_BRIEF_. Among the lines of data below, reproduce only those from the one with "C 4.612 2.661 19.516" through the one with "Si 4.614 0.886 27.696", exactly as they stand, both ends included.
################
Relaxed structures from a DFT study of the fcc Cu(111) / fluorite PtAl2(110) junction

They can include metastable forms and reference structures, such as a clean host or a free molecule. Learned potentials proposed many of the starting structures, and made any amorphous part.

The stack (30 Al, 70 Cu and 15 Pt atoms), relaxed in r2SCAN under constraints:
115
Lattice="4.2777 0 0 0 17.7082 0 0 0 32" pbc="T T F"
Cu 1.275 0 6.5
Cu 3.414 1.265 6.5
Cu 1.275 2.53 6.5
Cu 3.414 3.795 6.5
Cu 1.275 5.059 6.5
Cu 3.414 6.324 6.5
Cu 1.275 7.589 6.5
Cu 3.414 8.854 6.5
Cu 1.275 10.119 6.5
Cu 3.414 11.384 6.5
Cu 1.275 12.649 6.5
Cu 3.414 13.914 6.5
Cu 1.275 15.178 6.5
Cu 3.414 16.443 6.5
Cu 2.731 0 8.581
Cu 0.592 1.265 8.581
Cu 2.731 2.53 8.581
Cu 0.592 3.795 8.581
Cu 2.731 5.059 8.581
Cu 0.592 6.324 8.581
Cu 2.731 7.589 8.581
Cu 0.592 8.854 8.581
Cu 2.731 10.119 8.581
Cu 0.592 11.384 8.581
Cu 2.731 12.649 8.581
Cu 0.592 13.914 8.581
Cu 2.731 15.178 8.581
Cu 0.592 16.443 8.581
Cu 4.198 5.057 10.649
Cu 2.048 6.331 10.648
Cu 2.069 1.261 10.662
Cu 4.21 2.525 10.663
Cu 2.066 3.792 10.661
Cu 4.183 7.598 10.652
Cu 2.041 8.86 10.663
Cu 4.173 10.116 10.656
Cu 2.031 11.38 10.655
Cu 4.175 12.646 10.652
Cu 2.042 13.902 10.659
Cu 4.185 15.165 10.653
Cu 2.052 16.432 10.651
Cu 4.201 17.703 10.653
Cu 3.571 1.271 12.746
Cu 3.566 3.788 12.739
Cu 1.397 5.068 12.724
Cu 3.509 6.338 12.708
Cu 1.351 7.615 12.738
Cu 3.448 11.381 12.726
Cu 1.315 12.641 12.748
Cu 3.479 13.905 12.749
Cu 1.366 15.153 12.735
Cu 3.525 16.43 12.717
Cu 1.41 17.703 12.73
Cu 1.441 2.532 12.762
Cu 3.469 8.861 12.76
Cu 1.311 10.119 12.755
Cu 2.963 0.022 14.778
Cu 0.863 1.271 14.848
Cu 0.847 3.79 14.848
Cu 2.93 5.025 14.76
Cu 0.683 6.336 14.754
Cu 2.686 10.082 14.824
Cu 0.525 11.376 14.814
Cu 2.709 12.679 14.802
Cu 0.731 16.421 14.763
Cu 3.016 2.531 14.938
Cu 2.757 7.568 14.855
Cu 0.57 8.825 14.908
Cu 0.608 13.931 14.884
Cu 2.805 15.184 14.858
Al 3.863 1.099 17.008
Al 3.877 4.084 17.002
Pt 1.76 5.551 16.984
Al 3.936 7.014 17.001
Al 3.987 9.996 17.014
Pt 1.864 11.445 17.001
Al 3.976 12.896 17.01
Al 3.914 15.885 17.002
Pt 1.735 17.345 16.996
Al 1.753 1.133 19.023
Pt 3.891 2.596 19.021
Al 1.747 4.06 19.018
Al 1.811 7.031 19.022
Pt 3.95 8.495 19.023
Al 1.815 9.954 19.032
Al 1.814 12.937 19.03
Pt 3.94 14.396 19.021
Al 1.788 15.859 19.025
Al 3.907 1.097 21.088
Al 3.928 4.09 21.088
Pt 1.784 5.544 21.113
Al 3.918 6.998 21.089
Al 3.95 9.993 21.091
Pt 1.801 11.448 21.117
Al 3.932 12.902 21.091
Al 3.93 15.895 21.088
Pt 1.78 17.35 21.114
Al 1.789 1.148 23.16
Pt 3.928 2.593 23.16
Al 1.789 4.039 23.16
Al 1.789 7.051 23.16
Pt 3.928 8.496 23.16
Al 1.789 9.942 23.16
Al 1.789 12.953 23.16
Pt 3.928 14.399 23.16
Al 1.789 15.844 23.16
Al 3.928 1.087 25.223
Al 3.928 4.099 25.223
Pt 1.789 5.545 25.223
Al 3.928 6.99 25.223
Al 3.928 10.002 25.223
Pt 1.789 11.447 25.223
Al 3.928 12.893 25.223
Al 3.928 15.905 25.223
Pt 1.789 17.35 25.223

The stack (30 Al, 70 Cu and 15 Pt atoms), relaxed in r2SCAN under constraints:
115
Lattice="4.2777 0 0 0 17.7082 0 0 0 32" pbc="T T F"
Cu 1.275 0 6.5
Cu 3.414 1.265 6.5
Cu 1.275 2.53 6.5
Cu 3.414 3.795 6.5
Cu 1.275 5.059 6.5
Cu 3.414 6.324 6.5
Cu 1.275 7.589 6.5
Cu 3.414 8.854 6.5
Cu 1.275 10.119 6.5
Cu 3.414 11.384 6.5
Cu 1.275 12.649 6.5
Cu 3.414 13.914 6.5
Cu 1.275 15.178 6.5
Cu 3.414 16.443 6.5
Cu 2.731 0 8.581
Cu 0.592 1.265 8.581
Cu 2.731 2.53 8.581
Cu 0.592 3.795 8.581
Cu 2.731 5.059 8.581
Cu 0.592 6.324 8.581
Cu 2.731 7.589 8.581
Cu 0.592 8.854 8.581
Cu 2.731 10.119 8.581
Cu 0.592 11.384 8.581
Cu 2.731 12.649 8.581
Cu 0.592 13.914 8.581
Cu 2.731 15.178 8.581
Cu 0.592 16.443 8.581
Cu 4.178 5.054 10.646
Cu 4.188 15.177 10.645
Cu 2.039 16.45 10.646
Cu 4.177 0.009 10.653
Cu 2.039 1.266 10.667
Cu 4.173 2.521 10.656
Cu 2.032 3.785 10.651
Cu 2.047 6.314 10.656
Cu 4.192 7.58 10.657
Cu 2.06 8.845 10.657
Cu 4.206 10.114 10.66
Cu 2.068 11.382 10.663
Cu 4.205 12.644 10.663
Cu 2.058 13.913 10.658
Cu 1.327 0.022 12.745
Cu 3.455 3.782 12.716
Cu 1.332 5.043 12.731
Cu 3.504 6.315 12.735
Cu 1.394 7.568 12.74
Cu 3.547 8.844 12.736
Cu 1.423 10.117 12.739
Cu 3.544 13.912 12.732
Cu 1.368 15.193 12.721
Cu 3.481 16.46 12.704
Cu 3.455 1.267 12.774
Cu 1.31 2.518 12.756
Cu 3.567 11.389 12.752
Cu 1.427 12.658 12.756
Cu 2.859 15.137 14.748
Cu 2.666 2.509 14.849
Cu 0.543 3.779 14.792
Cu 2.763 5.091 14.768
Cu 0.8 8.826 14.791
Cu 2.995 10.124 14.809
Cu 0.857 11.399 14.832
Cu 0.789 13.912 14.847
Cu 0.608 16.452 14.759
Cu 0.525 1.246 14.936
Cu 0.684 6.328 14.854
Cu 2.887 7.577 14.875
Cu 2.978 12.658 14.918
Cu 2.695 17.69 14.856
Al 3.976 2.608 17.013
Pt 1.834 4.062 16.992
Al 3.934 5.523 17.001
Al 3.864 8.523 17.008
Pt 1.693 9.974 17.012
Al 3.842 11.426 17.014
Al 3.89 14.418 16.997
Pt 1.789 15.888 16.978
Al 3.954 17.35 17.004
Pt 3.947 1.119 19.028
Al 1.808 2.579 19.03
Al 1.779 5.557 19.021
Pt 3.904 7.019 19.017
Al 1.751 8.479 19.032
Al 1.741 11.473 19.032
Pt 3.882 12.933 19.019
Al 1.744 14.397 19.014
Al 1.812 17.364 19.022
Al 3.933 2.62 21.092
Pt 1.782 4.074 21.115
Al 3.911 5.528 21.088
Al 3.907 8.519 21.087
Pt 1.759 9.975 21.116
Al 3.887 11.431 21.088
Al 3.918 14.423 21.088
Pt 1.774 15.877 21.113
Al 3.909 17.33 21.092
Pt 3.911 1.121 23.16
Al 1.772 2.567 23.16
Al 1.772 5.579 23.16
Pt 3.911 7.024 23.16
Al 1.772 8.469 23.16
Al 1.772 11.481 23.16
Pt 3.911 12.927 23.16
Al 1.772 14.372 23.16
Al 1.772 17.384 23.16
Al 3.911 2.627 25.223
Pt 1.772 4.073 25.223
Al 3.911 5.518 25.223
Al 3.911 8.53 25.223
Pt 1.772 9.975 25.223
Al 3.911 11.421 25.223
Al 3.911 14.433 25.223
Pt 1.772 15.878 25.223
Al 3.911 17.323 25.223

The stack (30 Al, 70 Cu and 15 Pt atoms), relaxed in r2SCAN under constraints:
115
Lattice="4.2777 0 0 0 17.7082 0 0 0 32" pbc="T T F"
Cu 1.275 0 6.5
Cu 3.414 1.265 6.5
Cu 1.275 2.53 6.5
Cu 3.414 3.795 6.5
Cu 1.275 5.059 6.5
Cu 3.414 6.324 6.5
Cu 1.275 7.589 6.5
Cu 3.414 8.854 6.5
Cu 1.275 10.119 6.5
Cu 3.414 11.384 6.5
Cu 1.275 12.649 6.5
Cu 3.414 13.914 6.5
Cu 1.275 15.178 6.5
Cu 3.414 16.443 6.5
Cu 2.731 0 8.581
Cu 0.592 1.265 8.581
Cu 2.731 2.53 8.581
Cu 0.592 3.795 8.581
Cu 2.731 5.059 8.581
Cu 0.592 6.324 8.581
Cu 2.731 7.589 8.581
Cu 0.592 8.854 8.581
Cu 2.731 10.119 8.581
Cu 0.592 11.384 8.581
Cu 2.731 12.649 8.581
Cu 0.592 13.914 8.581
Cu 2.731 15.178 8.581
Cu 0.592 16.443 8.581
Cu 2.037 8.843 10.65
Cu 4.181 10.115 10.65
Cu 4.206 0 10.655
################
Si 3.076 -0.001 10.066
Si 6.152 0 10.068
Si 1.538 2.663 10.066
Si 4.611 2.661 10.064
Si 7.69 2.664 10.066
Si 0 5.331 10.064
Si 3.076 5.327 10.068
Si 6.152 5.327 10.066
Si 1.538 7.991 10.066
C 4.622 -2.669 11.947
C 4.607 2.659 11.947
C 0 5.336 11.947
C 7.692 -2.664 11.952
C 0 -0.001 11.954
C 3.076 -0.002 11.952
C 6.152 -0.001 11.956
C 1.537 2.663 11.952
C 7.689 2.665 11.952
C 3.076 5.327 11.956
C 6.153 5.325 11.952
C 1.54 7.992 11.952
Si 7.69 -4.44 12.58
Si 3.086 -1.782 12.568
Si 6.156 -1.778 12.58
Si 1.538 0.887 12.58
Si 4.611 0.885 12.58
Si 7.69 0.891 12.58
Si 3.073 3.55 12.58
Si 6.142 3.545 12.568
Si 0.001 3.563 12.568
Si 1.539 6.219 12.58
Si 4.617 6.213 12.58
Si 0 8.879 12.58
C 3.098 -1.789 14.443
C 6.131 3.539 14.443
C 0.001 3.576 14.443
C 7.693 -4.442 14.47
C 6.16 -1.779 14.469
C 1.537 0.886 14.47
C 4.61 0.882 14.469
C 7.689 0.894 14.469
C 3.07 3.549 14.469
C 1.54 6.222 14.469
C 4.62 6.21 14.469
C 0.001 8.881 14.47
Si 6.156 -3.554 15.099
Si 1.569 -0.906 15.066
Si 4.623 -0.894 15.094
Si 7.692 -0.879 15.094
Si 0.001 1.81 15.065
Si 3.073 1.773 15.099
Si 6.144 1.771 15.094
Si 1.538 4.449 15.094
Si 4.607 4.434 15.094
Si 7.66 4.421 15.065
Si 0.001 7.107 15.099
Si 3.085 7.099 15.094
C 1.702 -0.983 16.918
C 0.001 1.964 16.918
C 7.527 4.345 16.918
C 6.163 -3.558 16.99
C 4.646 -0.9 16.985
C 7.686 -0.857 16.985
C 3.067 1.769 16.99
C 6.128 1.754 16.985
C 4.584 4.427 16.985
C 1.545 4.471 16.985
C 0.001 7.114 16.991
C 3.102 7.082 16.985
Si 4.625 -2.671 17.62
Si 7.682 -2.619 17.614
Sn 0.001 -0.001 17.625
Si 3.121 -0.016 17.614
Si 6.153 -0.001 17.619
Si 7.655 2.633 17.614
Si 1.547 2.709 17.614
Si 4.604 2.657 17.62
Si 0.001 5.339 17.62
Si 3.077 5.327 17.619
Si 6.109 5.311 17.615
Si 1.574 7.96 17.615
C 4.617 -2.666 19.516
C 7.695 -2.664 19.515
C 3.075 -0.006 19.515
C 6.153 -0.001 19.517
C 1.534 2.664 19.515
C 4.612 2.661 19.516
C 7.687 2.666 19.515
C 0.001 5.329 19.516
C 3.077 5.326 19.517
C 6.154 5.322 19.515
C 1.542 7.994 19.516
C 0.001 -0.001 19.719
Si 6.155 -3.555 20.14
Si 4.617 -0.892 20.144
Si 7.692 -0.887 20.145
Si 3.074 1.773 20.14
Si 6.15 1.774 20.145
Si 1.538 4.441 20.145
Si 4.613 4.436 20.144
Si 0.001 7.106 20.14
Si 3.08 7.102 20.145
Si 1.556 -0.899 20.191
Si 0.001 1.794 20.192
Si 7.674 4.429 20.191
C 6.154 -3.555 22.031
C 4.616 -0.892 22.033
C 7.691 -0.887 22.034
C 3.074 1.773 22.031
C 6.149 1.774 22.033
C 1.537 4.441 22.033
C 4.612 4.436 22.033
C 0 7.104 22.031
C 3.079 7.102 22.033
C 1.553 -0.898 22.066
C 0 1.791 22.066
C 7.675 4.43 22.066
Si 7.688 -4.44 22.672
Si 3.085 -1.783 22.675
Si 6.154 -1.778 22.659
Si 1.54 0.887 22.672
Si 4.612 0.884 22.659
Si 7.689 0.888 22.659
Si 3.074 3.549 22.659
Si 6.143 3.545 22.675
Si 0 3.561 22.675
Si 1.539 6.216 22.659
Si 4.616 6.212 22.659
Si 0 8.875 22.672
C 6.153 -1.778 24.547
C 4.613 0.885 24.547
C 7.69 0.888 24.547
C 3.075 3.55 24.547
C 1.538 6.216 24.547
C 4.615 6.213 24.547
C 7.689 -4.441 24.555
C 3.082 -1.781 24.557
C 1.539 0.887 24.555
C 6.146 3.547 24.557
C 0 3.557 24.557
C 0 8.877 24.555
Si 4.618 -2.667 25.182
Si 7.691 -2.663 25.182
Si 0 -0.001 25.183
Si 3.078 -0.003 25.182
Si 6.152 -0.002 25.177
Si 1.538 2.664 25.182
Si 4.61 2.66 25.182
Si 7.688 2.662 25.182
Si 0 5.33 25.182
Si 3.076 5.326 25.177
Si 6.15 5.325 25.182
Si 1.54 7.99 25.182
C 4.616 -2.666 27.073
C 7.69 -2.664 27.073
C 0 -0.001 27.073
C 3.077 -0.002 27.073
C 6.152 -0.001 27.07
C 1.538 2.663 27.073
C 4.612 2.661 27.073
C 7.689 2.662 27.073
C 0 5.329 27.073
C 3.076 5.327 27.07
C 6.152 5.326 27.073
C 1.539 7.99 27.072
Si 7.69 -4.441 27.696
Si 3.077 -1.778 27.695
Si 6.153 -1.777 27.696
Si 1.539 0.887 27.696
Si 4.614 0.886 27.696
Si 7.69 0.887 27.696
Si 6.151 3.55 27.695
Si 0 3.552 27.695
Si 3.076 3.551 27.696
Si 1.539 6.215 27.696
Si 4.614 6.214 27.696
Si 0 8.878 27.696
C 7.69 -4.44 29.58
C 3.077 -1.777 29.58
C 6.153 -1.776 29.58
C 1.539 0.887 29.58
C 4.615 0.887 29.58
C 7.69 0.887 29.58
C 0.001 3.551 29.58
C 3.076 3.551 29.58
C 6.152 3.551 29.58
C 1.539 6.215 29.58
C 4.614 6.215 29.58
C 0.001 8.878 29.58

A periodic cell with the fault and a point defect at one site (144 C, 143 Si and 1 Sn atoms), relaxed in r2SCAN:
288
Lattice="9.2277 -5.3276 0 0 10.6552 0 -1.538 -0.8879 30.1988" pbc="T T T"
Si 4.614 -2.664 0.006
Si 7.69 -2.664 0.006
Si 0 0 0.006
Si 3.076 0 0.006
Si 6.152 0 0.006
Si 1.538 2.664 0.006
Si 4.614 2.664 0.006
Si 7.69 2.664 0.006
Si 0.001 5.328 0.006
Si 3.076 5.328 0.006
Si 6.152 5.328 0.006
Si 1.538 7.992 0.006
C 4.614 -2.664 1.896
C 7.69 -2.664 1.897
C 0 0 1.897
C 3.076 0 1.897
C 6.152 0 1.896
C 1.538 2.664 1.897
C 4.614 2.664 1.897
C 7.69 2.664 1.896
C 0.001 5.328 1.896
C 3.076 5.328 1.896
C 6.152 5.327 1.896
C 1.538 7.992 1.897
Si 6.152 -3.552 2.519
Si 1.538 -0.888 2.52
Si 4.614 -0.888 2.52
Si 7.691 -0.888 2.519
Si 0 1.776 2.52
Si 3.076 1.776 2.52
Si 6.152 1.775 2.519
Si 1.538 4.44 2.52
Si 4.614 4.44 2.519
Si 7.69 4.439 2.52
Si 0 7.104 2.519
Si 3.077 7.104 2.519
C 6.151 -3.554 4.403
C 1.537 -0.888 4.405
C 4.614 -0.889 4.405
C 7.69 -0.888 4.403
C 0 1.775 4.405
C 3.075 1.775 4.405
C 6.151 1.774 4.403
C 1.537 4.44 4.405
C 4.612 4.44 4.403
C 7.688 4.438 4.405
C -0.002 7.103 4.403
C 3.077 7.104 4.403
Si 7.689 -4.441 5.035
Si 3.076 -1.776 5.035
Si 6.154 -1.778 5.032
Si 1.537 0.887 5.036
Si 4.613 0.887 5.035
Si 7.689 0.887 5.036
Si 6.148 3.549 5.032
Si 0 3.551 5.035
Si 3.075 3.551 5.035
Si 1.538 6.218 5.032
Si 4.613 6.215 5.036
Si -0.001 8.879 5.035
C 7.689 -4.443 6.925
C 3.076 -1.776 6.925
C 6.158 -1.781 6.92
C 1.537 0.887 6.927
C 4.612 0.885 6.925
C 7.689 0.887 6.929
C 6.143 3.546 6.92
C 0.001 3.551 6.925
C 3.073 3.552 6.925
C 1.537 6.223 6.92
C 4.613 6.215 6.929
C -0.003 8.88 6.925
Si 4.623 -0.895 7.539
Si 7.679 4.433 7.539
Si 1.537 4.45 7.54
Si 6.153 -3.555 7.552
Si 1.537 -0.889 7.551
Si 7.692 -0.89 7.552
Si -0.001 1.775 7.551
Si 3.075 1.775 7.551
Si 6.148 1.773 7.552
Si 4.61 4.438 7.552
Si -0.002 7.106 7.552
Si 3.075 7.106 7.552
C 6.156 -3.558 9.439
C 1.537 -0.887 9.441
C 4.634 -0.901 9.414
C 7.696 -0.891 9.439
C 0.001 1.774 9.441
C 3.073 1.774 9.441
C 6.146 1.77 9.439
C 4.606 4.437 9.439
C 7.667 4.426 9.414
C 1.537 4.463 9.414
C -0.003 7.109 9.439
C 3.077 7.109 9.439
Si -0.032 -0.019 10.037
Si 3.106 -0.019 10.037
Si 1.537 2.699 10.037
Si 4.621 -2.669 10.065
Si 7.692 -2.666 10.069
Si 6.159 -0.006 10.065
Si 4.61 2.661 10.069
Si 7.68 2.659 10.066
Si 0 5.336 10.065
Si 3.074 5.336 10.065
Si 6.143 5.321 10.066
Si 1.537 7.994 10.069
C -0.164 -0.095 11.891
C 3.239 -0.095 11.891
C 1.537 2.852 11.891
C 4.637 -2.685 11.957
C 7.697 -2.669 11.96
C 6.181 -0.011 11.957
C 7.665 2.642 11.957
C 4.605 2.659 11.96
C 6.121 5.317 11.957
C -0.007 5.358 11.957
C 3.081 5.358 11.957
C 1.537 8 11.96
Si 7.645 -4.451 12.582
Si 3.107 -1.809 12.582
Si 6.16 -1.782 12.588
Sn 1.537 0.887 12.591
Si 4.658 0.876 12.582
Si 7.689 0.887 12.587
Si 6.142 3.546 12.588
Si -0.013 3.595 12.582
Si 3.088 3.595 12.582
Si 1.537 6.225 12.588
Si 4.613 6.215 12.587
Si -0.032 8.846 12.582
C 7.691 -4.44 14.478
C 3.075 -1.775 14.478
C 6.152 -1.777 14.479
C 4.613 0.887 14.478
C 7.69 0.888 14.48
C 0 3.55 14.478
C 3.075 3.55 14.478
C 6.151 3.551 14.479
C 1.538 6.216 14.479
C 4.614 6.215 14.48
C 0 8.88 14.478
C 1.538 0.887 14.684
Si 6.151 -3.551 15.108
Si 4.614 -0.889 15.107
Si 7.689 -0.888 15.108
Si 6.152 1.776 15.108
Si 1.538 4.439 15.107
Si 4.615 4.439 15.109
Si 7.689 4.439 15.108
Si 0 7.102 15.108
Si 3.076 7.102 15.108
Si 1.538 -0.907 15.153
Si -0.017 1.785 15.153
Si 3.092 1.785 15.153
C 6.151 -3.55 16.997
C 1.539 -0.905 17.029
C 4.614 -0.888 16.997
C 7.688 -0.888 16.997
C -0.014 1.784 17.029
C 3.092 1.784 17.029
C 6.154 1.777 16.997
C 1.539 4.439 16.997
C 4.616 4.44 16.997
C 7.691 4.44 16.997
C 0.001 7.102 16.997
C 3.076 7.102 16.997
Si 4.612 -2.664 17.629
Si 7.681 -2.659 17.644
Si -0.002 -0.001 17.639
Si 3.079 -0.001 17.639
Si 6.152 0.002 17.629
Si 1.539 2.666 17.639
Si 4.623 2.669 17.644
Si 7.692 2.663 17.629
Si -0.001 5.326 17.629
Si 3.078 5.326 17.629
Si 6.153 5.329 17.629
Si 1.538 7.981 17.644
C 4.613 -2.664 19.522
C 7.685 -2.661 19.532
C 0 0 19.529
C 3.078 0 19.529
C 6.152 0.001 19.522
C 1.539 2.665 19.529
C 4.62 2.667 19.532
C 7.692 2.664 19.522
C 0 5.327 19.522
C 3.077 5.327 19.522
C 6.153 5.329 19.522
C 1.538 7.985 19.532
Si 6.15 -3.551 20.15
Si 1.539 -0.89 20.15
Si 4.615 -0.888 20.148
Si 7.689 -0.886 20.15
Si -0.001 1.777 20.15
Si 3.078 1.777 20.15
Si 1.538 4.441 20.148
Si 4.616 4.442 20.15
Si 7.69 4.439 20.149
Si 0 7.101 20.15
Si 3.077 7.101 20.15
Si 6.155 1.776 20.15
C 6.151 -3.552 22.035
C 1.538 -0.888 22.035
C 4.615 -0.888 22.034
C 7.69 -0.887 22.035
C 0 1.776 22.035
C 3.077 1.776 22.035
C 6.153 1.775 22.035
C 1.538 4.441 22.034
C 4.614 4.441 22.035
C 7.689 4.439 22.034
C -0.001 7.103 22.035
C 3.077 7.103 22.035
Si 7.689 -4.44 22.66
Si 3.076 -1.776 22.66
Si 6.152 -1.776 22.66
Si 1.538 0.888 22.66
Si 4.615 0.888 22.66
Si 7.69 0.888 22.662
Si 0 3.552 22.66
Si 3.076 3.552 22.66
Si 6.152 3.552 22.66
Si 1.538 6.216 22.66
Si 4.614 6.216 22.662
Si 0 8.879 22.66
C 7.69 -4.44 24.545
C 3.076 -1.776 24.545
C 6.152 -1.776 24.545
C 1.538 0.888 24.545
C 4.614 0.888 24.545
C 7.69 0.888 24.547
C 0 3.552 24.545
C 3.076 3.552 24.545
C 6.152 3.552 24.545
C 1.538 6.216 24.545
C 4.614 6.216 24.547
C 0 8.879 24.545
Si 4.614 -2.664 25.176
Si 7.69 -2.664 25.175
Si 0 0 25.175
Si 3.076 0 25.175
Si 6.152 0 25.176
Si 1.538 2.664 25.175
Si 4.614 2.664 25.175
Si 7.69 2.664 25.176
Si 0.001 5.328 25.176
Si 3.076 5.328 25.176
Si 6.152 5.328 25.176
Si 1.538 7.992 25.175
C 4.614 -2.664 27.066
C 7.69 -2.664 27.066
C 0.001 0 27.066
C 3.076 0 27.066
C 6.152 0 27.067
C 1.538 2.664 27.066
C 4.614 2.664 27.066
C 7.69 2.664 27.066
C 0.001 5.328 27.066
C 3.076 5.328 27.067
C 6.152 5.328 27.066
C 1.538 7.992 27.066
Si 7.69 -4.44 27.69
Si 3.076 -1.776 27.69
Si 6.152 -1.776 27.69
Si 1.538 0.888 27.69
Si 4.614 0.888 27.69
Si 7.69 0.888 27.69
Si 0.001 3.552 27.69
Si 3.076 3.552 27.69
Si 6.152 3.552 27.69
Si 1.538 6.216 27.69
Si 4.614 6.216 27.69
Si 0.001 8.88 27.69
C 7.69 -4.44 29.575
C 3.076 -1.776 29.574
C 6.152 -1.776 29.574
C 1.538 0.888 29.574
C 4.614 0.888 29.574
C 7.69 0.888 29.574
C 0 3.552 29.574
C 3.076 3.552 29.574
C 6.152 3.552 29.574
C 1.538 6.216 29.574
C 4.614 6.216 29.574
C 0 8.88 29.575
################
_COMPLETED EXERCISE_.
C 4.612 2.661 19.516
C 7.687 2.666 19.515
C 0.001 5.329 19.516
C 3.077 5.326 19.517
C 6.154 5.322 19.515
C 1.542 7.994 19.516
C 0.001 -0.001 19.719
Si 6.155 -3.555 20.14
Si 4.617 -0.892 20.144
Si 7.692 -0.887 20.145
Si 3.074 1.773 20.14
Si 6.15 1.774 20.145
Si 1.538 4.441 20.145
Si 4.613 4.436 20.144
Si 0.001 7.106 20.14
Si 3.08 7.102 20.145
Si 1.556 -0.899 20.191
Si 0.001 1.794 20.192
Si 7.674 4.429 20.191
C 6.154 -3.555 22.031
C 4.616 -0.892 22.033
C 7.691 -0.887 22.034
C 3.074 1.773 22.031
C 6.149 1.774 22.033
C 1.537 4.441 22.033
C 4.612 4.436 22.033
C 0 7.104 22.031
C 3.079 7.102 22.033
C 1.553 -0.898 22.066
C 0 1.791 22.066
C 7.675 4.43 22.066
Si 7.688 -4.44 22.672
Si 3.085 -1.783 22.675
Si 6.154 -1.778 22.659
Si 1.54 0.887 22.672
Si 4.612 0.884 22.659
Si 7.689 0.888 22.659
Si 3.074 3.549 22.659
Si 6.143 3.545 22.675
Si 0 3.561 22.675
Si 1.539 6.216 22.659
Si 4.616 6.212 22.659
Si 0 8.875 22.672
C 6.153 -1.778 24.547
C 4.613 0.885 24.547
C 7.69 0.888 24.547
C 3.075 3.55 24.547
C 1.538 6.216 24.547
C 4.615 6.213 24.547
C 7.689 -4.441 24.555
C 3.082 -1.781 24.557
C 1.539 0.887 24.555
C 6.146 3.547 24.557
C 0 3.557 24.557
C 0 8.877 24.555
Si 4.618 -2.667 25.182
Si 7.691 -2.663 25.182
Si 0 -0.001 25.183
Si 3.078 -0.003 25.182
Si 6.152 -0.002 25.177
Si 1.538 2.664 25.182
Si 4.61 2.66 25.182
Si 7.688 2.662 25.182
Si 0 5.33 25.182
Si 3.076 5.326 25.177
Si 6.15 5.325 25.182
Si 1.54 7.99 25.182
C 4.616 -2.666 27.073
C 7.69 -2.664 27.073
C 0 -0.001 27.073
C 3.077 -0.002 27.073
C 6.152 -0.001 27.07
C 1.538 2.663 27.073
C 4.612 2.661 27.073
C 7.689 2.662 27.073
C 0 5.329 27.073
C 3.076 5.327 27.07
C 6.152 5.326 27.073
C 1.539 7.99 27.072
Si 7.69 -4.441 27.696
Si 3.077 -1.778 27.695
Si 6.153 -1.777 27.696
Si 1.539 0.887 27.696
Si 4.614 0.886 27.696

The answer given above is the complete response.